### WHAT NEEDS TO BE DONE
When a line below holds the string "PBEsol", show that line.
━━━ INPUT FOR THIS TASK
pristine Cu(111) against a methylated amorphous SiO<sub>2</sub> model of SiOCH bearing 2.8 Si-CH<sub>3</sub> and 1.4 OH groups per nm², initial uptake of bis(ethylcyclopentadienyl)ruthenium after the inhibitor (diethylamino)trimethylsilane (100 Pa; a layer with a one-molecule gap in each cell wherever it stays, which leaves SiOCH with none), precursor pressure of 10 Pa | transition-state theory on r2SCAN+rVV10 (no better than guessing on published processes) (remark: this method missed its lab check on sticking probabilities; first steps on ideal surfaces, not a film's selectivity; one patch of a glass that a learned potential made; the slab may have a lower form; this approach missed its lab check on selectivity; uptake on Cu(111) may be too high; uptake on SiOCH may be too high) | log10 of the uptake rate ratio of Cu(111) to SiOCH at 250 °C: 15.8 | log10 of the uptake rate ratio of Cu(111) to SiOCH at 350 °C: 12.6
━━━━━━
━━━ INPUT FOR THIS TASK
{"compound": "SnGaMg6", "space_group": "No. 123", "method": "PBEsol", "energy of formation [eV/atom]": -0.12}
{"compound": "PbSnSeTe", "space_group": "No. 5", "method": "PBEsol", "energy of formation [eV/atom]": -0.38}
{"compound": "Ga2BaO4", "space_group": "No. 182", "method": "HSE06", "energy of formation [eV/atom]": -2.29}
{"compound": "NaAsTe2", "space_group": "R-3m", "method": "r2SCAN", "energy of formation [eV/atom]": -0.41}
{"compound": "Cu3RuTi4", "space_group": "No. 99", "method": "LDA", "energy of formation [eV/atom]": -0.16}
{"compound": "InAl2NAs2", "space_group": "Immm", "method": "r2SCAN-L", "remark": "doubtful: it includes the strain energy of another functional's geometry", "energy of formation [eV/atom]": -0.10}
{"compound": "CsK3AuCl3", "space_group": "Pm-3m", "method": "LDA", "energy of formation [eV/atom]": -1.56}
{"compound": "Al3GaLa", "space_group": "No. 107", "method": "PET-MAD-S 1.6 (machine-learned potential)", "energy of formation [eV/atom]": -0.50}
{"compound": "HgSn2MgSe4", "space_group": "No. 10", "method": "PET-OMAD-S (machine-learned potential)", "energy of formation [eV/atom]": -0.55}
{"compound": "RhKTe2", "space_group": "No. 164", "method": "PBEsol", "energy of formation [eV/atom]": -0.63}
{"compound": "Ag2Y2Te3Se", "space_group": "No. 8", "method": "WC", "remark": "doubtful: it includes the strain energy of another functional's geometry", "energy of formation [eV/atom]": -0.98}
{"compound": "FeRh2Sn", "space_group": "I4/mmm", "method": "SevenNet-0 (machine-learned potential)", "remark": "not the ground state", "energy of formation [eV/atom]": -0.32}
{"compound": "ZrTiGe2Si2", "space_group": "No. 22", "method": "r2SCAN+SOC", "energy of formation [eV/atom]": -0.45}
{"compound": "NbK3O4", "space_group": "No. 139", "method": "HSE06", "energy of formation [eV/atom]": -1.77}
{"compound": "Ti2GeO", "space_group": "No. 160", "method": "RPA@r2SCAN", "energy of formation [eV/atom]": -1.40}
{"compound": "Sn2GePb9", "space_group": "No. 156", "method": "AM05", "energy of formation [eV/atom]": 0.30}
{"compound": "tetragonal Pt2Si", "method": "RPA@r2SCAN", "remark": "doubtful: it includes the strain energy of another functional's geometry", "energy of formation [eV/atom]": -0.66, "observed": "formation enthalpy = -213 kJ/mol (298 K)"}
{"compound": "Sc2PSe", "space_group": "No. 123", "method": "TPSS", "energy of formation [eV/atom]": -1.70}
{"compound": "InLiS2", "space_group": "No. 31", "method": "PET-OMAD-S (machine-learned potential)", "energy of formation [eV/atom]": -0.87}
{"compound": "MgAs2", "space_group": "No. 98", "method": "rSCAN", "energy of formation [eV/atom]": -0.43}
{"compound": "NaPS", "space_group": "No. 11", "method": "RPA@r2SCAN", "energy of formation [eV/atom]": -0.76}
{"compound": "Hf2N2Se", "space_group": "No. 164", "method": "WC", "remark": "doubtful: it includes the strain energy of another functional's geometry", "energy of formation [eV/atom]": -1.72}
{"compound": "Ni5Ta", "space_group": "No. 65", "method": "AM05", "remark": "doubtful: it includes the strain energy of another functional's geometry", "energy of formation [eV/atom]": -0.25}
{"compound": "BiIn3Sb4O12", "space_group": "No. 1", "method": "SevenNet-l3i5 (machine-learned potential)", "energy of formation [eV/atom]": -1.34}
━━━━━━
### SOLUTION TO THE EXERCISE
{"compound": "SnGaMg6", "space_group": "No. 123", "method": "PBEsol", "energy of formation [eV/atom]": -0.12}
{"compound": "PbSnSeTe", "space_group": "No. 5", "method": "PBEsol", "energy of formation [eV/atom]": -0.38}
{"compound": "RhKTe2", "space_group": "No. 164", "method": "PBEsol", "energy of formation [eV/atom]": -0.63}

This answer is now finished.